▸ **TASK DETAILS**: Take the listing below and print exactly the lines starting at the line containing "Properties predicted by" and ending at the line containing "tetragonal N2In5 [P4/mbm]", both ends included, and no others.

─── DATA SUPPLIED

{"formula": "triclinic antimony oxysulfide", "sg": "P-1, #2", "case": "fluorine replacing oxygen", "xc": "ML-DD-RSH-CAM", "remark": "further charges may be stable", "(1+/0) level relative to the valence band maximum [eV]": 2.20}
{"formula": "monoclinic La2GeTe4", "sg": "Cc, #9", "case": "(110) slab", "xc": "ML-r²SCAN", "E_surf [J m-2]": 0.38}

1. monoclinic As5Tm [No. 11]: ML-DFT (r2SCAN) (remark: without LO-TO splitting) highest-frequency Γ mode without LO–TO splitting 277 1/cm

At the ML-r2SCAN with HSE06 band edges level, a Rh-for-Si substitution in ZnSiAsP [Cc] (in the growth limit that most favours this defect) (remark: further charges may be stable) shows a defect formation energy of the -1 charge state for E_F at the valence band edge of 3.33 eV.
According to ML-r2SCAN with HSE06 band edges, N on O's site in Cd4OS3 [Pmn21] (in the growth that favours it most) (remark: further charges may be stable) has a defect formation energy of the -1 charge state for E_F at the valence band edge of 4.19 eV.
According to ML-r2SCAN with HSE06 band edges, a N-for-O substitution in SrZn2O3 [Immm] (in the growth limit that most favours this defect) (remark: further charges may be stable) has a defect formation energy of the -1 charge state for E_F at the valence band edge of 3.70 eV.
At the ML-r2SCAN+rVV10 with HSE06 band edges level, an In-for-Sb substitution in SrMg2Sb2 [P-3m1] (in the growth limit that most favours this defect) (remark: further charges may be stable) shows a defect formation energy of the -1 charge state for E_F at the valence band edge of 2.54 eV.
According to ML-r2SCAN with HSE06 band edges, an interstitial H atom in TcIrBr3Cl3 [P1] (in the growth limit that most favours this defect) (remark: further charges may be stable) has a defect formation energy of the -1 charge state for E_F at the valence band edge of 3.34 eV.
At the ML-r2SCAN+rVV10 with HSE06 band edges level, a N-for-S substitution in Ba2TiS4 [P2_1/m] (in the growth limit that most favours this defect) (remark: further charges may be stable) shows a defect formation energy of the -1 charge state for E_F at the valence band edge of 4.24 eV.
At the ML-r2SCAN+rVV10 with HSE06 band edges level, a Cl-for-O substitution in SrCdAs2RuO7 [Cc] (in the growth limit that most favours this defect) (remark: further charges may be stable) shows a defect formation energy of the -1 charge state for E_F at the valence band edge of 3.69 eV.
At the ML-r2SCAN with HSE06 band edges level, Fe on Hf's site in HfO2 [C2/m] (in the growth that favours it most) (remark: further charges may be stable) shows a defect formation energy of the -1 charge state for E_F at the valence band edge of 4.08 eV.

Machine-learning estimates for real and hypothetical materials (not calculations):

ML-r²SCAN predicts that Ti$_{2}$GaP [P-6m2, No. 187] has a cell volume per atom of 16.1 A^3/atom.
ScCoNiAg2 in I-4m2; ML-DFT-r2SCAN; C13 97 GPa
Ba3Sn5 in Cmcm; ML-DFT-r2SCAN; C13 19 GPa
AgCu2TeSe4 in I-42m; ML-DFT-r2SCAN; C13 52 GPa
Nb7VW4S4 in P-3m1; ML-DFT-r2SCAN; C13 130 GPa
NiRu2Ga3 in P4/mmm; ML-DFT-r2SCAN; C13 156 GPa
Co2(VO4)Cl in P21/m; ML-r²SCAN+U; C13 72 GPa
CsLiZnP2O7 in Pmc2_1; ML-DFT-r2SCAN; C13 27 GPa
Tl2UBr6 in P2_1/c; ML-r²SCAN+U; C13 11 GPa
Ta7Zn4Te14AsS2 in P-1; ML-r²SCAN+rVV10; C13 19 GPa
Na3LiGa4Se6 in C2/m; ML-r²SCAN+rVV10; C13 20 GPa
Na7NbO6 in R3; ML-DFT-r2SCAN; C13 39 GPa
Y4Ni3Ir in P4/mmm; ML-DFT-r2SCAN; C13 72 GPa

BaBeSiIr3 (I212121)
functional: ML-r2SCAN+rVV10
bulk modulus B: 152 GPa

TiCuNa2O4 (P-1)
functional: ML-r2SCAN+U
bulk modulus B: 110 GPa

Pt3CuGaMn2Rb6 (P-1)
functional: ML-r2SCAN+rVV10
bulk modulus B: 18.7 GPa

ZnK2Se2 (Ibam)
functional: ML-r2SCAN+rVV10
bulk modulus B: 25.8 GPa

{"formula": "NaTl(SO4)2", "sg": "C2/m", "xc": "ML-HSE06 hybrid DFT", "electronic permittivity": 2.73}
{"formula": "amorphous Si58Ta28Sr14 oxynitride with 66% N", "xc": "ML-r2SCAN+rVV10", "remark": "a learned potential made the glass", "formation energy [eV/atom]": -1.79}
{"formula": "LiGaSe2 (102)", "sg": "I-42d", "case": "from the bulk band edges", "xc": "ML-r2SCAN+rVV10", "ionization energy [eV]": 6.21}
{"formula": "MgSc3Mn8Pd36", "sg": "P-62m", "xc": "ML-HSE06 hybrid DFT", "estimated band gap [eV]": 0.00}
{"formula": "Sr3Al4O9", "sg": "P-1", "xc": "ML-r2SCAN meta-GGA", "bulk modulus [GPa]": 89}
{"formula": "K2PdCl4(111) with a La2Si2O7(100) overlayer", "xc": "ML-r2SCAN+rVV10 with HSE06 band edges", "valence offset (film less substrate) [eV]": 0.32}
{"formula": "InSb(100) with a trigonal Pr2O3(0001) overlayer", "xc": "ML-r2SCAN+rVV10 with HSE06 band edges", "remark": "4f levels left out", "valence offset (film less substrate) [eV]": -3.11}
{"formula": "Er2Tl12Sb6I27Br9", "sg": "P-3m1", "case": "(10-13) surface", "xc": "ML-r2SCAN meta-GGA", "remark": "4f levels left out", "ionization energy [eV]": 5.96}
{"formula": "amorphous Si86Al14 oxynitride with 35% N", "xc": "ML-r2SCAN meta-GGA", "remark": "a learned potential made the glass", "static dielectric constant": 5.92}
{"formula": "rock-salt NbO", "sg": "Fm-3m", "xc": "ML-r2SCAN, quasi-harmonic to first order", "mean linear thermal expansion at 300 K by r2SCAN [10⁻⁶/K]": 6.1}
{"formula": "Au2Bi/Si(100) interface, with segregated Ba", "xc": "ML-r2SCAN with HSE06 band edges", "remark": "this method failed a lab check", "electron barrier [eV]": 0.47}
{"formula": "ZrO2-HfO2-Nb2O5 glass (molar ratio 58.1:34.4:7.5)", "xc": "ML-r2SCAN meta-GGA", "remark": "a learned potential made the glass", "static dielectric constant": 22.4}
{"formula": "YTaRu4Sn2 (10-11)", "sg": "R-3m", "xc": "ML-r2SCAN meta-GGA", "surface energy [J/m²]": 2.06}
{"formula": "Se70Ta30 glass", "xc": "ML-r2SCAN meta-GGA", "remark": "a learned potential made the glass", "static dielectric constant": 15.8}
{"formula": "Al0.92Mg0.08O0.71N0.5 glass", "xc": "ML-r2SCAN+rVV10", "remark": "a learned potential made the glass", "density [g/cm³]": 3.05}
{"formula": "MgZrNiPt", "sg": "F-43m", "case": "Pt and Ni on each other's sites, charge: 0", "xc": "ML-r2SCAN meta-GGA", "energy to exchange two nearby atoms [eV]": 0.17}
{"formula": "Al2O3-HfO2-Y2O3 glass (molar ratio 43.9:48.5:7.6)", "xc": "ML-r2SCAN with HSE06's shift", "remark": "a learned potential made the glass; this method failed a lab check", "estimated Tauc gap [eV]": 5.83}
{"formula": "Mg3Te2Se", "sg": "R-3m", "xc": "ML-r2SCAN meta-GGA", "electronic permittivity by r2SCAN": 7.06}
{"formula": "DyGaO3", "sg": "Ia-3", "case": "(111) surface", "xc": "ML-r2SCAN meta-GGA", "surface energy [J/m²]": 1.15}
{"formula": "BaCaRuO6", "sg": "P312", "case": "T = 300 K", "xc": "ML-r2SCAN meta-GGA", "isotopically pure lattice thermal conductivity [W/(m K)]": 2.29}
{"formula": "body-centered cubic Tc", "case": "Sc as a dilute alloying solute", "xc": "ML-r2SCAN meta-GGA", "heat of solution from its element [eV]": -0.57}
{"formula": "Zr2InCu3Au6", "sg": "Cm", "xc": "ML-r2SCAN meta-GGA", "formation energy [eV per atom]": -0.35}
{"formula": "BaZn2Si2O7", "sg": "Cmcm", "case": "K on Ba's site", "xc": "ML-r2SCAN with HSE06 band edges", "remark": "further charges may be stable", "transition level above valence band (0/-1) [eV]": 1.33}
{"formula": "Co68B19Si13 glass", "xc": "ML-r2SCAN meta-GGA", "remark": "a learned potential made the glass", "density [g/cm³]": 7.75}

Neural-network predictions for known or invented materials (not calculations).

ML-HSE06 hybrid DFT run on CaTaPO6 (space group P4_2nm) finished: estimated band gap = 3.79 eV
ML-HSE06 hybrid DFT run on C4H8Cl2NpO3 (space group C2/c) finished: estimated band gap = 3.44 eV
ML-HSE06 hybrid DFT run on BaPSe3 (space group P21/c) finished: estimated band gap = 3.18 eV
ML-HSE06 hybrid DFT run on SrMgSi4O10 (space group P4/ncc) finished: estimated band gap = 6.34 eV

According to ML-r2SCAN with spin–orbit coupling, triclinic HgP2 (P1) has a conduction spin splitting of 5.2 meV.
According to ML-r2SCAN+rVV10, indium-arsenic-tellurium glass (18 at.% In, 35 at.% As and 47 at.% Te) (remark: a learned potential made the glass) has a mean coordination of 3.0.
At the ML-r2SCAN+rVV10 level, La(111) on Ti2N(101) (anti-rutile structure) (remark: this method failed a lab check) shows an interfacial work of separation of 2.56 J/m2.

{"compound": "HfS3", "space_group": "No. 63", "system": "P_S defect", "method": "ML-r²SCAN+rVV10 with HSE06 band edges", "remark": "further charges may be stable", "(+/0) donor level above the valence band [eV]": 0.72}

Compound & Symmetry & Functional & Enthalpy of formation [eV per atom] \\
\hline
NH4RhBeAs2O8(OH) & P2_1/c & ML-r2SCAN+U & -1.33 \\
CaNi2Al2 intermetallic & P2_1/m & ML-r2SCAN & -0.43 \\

──────
─── DATA SUPPLIED

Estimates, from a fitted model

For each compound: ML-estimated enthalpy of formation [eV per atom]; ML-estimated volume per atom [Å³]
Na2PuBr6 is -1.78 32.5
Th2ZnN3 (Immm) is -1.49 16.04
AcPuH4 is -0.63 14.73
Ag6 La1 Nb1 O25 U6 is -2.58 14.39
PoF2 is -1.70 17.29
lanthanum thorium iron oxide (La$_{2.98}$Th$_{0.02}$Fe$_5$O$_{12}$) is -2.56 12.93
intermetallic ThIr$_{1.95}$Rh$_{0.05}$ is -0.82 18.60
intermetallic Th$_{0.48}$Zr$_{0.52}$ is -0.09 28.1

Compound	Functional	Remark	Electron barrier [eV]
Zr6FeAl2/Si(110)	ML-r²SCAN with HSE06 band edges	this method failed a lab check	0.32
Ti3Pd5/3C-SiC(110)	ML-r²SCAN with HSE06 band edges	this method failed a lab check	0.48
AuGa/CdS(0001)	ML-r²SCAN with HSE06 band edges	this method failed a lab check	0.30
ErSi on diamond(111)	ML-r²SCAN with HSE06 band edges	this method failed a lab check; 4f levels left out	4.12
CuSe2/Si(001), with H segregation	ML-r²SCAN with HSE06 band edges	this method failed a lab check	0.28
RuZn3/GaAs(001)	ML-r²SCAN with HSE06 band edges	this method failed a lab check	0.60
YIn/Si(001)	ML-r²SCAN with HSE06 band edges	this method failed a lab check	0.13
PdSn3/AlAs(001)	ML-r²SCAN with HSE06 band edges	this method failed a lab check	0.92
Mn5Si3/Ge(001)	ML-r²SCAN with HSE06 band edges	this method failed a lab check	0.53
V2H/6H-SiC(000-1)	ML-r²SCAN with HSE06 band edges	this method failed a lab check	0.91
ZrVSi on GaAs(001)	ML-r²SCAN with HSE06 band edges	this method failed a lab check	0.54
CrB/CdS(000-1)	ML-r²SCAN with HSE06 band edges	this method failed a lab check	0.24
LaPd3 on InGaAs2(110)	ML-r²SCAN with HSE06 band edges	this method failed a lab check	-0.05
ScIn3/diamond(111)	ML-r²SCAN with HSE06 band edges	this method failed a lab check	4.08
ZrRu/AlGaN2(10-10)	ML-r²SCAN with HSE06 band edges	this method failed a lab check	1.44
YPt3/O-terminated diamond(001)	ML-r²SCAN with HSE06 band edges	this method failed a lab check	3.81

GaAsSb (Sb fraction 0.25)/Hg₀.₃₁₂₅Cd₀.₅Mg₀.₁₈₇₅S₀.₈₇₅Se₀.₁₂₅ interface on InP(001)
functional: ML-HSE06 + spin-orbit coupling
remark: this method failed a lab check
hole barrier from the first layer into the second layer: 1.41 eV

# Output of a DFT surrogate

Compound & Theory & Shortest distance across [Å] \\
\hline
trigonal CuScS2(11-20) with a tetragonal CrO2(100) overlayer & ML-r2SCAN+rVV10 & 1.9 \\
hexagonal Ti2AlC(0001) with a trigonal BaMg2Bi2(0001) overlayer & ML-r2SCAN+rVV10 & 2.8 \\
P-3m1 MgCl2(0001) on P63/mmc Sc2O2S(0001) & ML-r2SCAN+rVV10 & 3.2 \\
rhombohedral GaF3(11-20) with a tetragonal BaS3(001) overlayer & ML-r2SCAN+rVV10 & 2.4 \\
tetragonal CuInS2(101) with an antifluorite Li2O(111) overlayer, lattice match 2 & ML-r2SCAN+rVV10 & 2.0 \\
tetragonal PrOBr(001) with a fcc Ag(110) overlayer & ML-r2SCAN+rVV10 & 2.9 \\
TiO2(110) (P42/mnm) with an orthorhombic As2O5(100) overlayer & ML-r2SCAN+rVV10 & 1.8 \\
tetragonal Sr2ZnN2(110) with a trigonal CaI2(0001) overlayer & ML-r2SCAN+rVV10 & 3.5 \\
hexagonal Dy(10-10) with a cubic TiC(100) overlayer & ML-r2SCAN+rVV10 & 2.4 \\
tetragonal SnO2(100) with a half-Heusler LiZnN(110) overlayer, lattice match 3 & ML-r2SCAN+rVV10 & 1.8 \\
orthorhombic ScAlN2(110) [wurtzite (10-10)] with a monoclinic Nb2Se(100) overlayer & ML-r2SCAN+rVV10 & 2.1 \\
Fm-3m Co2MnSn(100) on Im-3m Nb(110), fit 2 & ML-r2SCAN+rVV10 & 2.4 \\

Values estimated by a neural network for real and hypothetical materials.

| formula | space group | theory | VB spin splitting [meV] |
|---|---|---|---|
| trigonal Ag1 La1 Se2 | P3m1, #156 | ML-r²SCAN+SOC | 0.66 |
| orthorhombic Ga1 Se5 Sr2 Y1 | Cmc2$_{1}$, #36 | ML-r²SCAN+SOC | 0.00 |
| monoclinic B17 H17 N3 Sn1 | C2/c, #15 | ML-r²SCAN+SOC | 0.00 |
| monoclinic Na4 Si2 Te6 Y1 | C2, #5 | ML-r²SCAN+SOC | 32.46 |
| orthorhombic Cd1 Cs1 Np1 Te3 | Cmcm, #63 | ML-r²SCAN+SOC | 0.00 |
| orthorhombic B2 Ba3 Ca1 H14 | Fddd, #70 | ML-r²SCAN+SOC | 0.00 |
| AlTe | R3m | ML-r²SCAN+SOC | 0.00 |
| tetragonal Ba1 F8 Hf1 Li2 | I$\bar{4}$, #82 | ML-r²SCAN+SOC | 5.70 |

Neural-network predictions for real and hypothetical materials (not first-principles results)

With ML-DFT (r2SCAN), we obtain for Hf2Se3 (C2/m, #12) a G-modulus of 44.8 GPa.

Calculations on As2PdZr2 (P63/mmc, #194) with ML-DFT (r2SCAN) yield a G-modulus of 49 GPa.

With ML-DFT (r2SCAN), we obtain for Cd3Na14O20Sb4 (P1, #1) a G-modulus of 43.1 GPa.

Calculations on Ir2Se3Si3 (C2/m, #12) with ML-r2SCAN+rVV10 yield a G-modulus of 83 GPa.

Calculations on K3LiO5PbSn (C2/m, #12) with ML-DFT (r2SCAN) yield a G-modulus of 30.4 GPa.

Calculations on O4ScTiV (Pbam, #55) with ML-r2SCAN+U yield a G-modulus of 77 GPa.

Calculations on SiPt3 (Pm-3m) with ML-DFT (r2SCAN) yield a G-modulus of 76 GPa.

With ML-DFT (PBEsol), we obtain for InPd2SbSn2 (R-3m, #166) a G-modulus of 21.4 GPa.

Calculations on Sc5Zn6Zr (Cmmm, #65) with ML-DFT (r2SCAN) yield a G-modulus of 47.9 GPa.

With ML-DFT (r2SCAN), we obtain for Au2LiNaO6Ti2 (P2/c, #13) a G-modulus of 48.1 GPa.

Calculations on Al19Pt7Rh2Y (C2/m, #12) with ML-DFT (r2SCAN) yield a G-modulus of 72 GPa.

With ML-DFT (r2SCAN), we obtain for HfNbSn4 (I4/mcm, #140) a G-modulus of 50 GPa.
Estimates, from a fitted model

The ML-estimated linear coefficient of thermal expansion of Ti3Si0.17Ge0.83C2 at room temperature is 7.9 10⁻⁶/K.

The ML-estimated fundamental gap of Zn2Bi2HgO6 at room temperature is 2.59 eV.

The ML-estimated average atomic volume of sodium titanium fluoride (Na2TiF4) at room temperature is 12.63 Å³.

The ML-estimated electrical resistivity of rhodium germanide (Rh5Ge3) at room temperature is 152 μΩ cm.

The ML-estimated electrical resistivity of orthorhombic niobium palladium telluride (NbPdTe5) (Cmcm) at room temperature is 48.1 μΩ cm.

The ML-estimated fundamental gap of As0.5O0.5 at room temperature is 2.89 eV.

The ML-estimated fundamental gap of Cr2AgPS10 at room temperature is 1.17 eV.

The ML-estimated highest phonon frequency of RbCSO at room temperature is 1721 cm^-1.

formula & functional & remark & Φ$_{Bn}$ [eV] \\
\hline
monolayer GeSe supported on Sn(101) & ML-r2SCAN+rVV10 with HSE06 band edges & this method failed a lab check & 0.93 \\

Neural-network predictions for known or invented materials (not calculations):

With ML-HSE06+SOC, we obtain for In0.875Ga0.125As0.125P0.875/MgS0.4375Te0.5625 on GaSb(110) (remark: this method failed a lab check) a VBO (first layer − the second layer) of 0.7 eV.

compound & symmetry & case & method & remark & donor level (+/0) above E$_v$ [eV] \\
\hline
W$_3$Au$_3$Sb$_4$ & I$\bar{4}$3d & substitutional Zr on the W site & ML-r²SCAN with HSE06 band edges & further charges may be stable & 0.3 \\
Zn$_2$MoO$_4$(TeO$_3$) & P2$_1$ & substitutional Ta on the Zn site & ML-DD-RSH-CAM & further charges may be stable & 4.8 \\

──────
─── DATA SUPPLIED

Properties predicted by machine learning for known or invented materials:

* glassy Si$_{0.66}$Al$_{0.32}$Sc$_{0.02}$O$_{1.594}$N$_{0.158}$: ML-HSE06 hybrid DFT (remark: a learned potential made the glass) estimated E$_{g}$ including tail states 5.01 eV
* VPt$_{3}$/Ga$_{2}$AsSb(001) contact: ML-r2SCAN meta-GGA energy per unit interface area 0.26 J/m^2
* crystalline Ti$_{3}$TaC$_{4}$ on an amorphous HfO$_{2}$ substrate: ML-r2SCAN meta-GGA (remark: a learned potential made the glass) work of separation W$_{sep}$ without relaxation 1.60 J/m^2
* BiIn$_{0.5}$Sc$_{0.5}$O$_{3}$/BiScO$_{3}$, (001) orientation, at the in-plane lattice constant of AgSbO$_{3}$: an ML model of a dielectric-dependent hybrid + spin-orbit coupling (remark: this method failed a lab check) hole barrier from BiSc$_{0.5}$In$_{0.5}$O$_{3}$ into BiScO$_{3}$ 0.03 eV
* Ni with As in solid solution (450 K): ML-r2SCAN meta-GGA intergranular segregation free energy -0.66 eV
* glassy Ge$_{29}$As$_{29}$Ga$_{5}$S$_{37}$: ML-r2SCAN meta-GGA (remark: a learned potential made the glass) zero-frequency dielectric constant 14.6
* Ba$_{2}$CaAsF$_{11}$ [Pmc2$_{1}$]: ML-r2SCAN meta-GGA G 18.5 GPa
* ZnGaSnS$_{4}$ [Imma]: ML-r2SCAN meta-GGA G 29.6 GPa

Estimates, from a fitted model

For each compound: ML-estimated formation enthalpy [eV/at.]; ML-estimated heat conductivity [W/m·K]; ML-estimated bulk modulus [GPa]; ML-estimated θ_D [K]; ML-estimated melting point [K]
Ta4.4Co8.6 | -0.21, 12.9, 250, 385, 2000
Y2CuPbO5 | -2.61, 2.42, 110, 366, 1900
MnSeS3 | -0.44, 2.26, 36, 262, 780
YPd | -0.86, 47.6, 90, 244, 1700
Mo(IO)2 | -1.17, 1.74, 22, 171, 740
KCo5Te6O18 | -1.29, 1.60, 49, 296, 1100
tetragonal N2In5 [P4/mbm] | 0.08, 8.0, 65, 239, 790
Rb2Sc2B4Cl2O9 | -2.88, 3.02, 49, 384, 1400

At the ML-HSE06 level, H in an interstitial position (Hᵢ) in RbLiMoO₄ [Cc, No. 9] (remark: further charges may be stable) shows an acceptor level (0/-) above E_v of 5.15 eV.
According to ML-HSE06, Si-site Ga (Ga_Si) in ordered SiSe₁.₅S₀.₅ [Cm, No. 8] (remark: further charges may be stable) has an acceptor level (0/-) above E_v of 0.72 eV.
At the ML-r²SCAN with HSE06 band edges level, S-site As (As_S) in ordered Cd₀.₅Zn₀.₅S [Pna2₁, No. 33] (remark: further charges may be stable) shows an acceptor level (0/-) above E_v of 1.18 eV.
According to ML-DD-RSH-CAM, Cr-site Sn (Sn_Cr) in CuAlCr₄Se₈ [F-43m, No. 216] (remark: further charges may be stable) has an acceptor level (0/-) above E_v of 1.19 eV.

──────

▸ **THE ANSWER**:
Properties predicted by machine learning for known or invented materials:

* glassy Si$_{0.66}$Al$_{0.32}$Sc$_{0.02}$O$_{1.594}$N$_{0.158}$: ML-HSE06 hybrid DFT (remark: a learned potential made the glass) estimated E$_{g}$ including tail states 5.01 eV
* VPt$_{3}$/Ga$_{2}$AsSb(001) contact: ML-r2SCAN meta-GGA energy per unit interface area 0.26 J/m^2
* crystalline Ti$_{3}$TaC$_{4}$ on an amorphous HfO$_{2}$ substrate: ML-r2SCAN meta-GGA (remark: a learned potential made the glass) work of separation W$_{sep}$ without relaxation 1.60 J/m^2
* BiIn$_{0.5}$Sc$_{0.5}$O$_{3}$/BiScO$_{3}$, (001) orientation, at the in-plane lattice constant of AgSbO$_{3}$: an ML model of a dielectric-dependent hybrid + spin-orbit coupling (remark: this method failed a lab check) hole barrier from BiSc$_{0.5}$In$_{0.5}$O$_{3}$ into BiScO$_{3}$ 0.03 eV
* Ni with As in solid solution (450 K): ML-r2SCAN meta-GGA intergranular segregation free energy -0.66 eV
* glassy Ge$_{29}$As$_{29}$Ga$_{5}$S$_{37}$: ML-r2SCAN meta-GGA (remark: a learned potential made the glass) zero-frequency dielectric constant 14.6
* Ba$_{2}$CaAsF$_{11}$ [Pmc2$_{1}$]: ML-r2SCAN meta-GGA G 18.5 GPa
* ZnGaSnS$_{4}$ [Imma]: ML-r2SCAN meta-GGA G 29.6 GPa

Estimates, from a fitted model

For each compound: ML-estimated formation enthalpy [eV/at.]; ML-estimated heat conductivity [W/m·K]; ML-estimated bulk modulus [GPa]; ML-estimated θ_D [K]; ML-estimated melting point [K]
Ta4.4Co8.6 | -0.21, 12.9, 250, 385, 2000
Y2CuPbO5 | -2.61, 2.42, 110, 366, 1900
MnSeS3 | -0.44, 2.26, 36, 262, 780
YPd | -0.86, 47.6, 90, 244, 1700
Mo(IO)2 | -1.17, 1.74, 22, 171, 740
KCo5Te6O18 | -1.29, 1.60, 49, 296, 1100
tetragonal N2In5 [P4/mbm] | 0.08, 8.0, 65, 239, 790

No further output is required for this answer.